» **Assigned task**
Please give an exact copy of every line from the one holding "attractive) 3.93 eV" through the final line of the records below.

(Dataset entries)
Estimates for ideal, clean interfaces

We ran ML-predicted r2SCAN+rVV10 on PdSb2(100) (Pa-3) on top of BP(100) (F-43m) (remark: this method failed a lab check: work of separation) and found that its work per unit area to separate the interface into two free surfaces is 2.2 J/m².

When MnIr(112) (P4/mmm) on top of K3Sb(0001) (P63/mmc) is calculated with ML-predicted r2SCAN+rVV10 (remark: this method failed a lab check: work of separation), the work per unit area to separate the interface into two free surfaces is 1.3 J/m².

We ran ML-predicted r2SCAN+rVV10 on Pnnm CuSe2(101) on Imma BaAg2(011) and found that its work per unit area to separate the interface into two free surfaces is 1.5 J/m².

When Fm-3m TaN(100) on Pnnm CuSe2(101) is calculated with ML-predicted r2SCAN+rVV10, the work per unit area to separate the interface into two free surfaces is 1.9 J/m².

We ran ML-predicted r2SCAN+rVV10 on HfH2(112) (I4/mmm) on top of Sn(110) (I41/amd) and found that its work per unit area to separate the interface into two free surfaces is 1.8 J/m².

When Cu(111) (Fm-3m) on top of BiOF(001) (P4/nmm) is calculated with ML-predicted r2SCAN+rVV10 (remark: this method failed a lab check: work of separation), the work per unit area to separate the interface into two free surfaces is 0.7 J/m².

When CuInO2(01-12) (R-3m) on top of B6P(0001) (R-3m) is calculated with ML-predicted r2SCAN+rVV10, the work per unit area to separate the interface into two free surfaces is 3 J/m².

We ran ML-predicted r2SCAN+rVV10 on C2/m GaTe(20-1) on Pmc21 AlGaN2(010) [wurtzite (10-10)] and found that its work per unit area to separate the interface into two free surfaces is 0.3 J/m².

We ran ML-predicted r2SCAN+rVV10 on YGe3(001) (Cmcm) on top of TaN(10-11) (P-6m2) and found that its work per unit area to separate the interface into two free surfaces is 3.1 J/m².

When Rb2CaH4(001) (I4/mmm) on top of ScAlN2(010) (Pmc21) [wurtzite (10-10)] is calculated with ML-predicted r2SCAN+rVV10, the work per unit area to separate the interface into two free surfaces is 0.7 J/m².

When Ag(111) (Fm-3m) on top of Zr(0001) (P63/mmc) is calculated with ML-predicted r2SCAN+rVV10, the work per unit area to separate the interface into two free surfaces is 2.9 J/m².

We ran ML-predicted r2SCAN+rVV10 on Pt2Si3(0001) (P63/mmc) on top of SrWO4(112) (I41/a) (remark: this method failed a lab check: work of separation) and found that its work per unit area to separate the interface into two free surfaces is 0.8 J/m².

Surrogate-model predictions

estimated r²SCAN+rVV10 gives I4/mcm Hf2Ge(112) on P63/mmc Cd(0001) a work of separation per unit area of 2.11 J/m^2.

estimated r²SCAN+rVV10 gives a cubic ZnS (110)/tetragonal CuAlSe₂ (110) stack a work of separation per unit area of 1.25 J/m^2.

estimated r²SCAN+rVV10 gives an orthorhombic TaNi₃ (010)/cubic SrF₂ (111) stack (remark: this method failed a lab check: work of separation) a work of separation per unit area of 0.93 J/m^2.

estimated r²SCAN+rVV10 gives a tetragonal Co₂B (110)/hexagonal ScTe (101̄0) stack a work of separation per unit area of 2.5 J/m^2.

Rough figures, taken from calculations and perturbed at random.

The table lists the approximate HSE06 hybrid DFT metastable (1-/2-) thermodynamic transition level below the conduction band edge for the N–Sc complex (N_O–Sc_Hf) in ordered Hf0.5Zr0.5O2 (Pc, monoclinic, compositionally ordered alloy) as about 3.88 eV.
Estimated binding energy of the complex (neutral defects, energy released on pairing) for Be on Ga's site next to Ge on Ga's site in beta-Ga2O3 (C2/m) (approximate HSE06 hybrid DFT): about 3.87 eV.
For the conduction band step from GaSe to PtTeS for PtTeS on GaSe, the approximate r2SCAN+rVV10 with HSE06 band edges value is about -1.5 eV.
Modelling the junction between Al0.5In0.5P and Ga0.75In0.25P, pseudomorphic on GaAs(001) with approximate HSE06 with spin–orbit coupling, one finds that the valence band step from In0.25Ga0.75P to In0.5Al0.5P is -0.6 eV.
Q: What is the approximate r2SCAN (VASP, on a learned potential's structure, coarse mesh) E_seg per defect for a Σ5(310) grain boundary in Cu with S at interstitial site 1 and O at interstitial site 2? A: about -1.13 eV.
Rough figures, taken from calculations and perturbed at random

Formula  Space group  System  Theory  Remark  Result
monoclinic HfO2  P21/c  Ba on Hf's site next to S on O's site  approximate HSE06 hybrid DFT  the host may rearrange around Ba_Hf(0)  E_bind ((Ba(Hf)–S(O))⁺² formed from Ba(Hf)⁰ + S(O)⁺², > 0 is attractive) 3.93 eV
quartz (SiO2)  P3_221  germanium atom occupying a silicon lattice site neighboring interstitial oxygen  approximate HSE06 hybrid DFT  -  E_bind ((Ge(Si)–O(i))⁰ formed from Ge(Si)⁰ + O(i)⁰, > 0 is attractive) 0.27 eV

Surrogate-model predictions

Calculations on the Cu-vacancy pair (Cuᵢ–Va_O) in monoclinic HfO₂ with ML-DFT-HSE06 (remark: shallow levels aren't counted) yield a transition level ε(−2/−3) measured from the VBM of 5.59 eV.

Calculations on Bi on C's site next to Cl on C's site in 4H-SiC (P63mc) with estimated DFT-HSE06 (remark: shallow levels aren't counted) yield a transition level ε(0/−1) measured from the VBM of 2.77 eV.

» **Task response**
monoclinic HfO2  P21/c  Ba on Hf's site next to S on O's site  approximate HSE06 hybrid DFT  the host may rearrange around Ba_Hf(0)  E_bind ((Ba(Hf)–S(O))⁺² formed from Ba(Hf)⁰ + S(O)⁺², > 0 is attractive) 3.93 eV
quartz (SiO2)  P3_221  germanium atom occupying a silicon lattice site neighboring interstitial oxygen  approximate HSE06 hybrid DFT  -  E_bind ((Ge(Si)–O(i))⁰ formed from Ge(Si)⁰ + O(i)⁰, > 0 is attractive) 0.27 eV

Surrogate-model predictions

Calculations on the Cu-vacancy pair (Cuᵢ–Va_O) in monoclinic HfO₂ with ML-DFT-HSE06 (remark: shallow levels aren't counted) yield a transition level ε(−2/−3) measured from the VBM of 5.59 eV.

Calculations on Bi on C's site next to Cl on C's site in 4H-SiC (P63mc) with estimated DFT-HSE06 (remark: shallow levels aren't counted) yield a transition level ε(0/−1) measured from the VBM of 2.77 eV.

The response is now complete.